§ **Task**:
Count how many lines below include the string "states". Only that number should appear in the reply.
(The data Opens)
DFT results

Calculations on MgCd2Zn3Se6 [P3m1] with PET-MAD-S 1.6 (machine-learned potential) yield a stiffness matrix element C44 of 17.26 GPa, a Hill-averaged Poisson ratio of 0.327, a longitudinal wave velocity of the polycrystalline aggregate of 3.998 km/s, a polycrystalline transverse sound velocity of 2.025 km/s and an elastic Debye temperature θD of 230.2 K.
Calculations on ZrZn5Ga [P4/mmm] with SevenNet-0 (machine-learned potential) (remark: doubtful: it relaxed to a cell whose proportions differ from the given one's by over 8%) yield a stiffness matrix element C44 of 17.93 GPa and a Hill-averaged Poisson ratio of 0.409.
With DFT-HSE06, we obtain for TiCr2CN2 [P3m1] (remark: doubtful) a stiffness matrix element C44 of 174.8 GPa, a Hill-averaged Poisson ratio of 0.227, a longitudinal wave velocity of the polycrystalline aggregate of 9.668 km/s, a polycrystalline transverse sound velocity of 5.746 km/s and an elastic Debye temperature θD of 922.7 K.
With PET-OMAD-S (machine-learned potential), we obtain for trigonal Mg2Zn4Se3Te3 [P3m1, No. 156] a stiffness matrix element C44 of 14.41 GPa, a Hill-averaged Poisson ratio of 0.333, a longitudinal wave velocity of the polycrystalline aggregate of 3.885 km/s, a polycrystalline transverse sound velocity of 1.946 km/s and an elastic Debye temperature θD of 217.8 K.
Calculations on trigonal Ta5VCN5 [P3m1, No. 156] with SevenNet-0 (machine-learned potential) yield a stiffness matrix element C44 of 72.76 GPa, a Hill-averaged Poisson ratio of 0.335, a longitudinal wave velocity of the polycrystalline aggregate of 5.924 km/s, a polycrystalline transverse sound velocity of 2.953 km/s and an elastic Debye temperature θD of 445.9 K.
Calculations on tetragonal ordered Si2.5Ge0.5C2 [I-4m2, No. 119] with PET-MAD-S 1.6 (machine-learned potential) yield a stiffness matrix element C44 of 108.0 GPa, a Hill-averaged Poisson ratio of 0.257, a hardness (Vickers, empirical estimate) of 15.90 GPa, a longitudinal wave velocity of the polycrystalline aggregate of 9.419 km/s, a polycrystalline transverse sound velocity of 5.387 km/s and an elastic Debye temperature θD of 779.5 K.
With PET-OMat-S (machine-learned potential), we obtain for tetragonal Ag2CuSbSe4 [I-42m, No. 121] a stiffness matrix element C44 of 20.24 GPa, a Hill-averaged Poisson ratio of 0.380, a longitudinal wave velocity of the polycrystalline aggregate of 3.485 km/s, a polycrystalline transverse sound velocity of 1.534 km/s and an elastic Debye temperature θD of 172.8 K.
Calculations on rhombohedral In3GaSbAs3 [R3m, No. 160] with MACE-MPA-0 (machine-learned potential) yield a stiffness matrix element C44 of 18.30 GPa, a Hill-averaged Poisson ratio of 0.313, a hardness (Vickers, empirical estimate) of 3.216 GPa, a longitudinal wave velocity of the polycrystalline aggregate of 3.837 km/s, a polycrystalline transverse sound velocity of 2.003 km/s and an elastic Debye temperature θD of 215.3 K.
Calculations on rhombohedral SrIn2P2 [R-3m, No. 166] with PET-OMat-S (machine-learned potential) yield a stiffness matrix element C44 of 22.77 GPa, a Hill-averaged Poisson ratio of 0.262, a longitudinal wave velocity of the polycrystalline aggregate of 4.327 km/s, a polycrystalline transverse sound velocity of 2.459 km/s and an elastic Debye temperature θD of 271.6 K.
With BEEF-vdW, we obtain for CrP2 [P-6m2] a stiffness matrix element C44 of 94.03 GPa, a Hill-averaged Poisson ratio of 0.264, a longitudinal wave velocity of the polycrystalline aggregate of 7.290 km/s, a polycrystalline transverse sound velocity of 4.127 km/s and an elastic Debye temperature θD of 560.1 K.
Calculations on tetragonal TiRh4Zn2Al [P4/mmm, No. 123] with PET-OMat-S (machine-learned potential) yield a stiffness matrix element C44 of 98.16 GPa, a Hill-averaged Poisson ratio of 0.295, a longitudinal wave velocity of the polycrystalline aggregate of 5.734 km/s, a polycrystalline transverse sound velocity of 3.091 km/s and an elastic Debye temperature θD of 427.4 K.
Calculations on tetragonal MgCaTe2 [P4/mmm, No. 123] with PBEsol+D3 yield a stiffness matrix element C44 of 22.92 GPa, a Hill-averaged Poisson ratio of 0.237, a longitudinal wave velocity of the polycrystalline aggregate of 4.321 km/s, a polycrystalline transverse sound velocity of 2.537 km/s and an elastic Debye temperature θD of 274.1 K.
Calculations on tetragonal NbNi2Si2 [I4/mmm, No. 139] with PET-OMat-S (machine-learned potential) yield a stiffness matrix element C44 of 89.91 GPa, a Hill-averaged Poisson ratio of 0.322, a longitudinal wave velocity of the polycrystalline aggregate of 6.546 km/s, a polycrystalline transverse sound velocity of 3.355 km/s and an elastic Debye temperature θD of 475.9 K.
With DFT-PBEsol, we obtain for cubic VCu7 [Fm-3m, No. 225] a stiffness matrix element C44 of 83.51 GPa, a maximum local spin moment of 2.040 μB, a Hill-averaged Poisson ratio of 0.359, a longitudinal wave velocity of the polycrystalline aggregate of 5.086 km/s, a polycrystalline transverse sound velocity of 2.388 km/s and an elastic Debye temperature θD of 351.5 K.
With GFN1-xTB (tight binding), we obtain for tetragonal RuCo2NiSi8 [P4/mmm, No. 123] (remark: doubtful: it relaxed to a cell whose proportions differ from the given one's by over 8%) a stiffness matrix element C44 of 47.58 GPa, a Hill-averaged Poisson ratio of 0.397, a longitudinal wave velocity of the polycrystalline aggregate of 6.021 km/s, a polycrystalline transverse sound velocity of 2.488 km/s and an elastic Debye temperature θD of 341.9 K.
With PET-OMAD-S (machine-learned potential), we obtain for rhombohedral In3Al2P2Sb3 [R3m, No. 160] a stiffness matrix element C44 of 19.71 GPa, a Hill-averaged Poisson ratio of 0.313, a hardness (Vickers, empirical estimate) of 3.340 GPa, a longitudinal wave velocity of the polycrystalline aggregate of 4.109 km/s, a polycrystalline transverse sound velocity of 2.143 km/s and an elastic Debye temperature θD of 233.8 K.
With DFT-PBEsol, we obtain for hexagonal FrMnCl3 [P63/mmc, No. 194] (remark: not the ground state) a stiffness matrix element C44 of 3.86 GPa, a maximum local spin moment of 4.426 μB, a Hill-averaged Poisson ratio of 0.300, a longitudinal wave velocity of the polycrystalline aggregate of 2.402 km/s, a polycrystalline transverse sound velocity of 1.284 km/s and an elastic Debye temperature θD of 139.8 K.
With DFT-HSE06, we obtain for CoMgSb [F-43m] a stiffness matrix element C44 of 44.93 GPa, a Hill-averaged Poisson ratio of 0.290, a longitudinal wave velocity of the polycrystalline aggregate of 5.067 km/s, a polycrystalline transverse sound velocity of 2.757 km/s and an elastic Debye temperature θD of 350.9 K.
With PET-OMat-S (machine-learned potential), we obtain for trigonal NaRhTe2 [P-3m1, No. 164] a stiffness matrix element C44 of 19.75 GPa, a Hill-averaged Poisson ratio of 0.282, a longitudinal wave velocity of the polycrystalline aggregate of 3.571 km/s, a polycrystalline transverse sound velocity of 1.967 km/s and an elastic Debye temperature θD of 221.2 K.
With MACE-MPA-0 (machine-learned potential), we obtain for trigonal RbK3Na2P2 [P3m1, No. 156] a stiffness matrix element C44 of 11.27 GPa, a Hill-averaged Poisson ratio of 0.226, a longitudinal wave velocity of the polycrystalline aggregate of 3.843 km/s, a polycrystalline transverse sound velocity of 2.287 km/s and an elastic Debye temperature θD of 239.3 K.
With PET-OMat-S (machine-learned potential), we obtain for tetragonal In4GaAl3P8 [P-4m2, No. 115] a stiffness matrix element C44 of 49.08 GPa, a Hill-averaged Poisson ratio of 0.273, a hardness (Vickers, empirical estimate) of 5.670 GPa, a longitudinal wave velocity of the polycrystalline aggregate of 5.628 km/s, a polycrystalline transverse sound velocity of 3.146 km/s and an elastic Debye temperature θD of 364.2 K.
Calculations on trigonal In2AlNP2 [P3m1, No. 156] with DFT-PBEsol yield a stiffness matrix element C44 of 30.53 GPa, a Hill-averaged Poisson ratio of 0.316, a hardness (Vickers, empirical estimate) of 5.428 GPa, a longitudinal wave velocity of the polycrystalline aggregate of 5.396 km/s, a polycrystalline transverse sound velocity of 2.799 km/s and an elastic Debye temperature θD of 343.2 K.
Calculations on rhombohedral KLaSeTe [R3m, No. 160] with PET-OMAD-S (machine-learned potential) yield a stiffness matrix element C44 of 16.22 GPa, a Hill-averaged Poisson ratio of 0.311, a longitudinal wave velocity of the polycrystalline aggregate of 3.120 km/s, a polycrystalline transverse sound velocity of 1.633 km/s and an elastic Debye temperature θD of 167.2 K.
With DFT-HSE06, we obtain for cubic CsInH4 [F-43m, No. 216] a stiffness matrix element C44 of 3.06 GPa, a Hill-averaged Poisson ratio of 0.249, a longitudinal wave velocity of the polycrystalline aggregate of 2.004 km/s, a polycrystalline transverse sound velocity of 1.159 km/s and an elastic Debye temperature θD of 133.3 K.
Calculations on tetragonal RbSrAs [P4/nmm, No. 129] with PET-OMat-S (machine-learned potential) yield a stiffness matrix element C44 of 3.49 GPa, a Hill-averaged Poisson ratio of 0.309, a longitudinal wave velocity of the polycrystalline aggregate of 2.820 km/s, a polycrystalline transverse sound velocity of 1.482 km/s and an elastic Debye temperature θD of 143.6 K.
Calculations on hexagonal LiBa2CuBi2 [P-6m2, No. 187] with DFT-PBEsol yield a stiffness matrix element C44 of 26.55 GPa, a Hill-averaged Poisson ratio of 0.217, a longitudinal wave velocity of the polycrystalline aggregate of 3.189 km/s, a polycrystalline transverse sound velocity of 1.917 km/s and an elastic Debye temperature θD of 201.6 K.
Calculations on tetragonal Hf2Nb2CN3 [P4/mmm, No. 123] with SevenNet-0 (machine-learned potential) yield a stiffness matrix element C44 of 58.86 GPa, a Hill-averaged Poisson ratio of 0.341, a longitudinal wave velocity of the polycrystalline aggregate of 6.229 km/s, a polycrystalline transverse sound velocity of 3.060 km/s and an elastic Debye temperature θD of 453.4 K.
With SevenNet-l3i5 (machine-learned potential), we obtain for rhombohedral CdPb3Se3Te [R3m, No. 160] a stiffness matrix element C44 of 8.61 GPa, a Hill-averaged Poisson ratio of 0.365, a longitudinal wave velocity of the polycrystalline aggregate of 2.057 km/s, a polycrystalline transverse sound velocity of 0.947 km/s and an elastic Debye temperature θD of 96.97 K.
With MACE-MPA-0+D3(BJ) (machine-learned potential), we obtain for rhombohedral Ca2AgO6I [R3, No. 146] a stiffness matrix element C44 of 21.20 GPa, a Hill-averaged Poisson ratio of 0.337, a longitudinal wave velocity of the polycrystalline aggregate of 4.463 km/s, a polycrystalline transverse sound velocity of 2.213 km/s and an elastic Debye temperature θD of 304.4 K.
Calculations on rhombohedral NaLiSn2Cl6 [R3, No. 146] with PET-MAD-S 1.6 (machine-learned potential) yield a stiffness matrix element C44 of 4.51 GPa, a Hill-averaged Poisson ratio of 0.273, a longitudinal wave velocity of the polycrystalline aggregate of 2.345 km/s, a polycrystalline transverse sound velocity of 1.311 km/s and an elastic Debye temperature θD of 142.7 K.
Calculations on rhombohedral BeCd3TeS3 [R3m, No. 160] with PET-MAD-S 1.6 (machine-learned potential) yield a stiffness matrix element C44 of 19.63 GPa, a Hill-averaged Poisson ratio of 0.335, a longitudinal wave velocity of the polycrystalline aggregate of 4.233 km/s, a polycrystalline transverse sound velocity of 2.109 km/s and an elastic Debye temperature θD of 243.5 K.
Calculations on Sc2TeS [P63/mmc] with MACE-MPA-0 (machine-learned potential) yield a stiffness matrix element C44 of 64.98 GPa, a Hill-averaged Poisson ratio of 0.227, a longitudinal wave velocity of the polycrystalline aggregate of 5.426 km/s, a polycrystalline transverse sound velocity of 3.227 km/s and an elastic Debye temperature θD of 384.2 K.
(The data Closes)
(The data Opens)
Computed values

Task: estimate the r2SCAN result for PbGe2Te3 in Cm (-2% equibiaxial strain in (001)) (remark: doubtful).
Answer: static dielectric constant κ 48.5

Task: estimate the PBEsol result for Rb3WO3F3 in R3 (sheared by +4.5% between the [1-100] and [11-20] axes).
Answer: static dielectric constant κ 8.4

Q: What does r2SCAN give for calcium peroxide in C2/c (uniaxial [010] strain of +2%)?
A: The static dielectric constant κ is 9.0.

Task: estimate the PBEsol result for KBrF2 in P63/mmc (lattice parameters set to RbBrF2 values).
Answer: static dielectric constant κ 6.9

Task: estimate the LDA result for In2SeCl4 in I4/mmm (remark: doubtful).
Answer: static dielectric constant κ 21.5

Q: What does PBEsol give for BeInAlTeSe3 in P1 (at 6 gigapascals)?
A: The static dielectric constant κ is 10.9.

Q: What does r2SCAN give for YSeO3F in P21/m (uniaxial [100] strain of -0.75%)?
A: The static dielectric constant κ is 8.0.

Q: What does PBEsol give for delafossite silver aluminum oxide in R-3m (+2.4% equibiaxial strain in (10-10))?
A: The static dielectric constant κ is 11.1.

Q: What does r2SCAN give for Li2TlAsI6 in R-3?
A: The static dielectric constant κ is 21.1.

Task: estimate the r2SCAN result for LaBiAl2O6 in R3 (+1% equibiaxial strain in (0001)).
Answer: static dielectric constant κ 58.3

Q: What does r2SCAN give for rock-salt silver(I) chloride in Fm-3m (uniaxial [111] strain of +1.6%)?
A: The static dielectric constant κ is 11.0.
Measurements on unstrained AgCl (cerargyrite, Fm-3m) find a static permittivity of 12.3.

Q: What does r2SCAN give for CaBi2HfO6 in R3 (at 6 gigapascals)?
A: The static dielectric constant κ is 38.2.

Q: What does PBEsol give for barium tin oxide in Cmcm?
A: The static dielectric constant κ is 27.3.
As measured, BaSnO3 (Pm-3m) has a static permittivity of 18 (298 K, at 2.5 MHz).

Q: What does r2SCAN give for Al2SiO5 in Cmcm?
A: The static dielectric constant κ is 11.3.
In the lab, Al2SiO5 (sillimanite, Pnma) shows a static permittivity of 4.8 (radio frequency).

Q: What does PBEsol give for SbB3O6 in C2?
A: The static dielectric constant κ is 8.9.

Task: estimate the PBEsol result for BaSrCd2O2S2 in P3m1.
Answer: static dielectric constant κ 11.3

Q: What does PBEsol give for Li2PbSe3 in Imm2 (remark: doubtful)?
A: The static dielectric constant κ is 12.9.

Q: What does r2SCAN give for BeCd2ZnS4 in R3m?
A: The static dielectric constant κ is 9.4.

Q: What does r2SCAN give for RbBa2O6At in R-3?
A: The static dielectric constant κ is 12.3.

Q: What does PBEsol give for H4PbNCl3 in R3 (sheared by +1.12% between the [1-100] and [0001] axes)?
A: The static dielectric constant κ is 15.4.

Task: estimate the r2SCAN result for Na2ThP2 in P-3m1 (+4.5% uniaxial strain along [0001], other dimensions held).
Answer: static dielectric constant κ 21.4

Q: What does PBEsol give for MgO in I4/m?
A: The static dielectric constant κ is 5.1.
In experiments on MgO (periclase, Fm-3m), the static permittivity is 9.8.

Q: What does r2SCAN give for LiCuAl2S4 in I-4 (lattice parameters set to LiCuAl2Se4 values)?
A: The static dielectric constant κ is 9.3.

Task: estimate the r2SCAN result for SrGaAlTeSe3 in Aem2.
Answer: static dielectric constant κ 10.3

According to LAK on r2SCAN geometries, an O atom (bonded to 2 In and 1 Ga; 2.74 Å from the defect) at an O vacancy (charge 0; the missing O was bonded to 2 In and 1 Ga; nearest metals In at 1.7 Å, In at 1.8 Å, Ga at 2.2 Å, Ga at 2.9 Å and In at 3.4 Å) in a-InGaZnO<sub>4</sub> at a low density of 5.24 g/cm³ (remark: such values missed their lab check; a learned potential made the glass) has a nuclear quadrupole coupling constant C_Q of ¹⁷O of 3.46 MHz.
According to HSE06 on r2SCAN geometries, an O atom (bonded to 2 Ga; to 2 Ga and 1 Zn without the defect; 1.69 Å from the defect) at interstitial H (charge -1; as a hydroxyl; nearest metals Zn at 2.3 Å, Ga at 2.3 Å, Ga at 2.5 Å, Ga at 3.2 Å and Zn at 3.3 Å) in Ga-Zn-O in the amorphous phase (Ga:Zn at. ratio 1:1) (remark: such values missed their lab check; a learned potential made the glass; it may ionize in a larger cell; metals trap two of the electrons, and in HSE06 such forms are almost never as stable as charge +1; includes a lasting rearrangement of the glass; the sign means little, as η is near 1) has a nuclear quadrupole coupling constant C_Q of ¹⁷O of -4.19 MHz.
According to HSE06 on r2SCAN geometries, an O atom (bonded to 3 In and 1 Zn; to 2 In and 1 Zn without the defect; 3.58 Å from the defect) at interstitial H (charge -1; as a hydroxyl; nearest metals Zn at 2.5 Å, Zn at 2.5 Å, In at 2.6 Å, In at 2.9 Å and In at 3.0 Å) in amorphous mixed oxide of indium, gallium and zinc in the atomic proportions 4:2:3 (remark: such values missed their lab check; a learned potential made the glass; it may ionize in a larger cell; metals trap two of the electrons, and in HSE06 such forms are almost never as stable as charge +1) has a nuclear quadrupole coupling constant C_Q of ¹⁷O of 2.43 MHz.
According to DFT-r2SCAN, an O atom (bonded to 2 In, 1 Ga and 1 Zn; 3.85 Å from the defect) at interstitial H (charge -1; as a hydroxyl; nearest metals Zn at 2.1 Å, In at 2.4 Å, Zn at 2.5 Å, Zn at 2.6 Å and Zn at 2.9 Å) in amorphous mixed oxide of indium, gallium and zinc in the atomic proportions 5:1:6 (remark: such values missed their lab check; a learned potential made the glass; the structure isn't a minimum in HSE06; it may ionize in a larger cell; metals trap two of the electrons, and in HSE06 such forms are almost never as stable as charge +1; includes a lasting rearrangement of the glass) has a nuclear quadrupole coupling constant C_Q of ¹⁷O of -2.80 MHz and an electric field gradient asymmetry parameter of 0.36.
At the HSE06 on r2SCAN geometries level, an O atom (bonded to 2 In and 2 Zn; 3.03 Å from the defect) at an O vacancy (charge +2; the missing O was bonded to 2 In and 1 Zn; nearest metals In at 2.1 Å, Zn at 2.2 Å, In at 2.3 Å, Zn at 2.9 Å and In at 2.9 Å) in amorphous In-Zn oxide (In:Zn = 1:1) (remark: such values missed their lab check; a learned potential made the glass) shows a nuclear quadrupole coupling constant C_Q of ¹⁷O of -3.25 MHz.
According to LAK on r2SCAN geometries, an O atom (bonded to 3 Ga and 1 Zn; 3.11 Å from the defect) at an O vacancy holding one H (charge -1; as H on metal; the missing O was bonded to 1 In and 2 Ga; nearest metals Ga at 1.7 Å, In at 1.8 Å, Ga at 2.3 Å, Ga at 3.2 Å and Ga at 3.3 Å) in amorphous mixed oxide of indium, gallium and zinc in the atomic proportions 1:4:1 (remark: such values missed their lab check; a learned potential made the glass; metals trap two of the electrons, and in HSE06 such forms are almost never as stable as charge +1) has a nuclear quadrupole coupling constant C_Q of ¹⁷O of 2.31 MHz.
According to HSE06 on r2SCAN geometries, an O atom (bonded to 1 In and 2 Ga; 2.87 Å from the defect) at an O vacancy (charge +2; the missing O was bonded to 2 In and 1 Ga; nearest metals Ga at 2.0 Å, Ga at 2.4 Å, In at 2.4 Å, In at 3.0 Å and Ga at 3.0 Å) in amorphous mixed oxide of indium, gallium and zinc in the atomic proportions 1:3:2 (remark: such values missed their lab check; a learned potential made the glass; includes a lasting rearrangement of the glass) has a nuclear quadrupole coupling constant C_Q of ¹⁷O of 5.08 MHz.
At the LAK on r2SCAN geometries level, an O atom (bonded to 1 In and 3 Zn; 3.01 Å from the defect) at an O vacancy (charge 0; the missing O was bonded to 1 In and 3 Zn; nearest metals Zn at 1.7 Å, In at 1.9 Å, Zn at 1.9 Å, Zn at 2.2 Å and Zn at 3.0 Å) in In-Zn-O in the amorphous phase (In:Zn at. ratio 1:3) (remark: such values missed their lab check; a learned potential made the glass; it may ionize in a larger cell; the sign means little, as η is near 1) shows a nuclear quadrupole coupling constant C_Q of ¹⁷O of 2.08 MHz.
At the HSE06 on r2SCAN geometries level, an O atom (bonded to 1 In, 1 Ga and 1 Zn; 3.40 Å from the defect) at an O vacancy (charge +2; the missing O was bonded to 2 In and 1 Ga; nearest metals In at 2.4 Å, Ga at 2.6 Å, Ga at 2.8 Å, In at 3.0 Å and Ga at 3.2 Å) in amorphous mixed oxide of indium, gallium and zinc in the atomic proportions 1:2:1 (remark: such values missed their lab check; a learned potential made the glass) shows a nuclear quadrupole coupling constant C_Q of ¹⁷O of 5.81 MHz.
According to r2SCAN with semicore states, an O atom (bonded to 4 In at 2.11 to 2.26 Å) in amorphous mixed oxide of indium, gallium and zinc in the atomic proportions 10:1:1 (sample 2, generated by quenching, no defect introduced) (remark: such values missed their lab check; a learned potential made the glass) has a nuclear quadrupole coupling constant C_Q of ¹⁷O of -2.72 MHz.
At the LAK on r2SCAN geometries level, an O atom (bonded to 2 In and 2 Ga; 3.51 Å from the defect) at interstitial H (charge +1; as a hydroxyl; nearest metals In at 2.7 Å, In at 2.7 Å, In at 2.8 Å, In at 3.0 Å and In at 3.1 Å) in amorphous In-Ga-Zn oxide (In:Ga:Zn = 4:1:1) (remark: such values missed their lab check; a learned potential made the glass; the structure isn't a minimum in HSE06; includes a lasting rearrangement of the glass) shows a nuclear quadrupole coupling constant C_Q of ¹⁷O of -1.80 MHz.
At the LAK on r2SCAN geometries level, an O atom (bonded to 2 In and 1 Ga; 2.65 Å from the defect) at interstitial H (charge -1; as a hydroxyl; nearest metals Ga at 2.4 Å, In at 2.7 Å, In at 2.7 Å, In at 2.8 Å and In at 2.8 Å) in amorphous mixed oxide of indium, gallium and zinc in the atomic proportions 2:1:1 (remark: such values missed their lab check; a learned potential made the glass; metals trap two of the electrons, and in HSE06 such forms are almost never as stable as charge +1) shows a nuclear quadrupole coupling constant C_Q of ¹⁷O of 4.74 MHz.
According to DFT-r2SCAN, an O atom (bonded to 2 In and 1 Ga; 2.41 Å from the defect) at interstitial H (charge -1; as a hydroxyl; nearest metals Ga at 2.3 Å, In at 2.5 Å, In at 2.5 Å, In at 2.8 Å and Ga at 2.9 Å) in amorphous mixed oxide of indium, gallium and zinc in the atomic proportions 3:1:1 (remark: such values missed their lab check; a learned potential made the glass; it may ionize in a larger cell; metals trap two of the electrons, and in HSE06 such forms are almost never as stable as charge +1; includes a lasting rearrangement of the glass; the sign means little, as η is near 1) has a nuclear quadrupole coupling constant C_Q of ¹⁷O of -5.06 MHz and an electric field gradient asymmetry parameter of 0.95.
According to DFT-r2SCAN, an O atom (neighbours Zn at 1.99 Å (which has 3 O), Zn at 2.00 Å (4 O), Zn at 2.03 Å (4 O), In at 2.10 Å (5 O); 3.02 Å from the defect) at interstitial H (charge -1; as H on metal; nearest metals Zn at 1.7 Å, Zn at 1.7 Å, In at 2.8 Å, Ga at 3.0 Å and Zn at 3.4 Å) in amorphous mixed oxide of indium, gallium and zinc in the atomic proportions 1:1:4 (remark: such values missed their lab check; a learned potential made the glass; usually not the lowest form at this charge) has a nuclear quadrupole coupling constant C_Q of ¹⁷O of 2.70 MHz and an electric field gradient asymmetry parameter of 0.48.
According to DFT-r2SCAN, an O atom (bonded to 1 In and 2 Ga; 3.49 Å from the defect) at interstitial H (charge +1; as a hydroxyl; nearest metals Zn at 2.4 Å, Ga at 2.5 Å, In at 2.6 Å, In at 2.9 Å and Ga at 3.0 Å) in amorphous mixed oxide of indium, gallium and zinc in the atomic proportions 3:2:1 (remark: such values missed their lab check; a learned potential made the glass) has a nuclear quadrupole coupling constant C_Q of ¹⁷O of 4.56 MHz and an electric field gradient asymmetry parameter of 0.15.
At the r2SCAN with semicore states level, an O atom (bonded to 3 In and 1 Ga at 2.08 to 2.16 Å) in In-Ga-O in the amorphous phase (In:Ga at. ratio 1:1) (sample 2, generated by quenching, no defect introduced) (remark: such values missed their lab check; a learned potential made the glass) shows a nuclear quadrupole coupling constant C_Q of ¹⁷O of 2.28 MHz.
(The data Closes)
§ **Answer section**:
2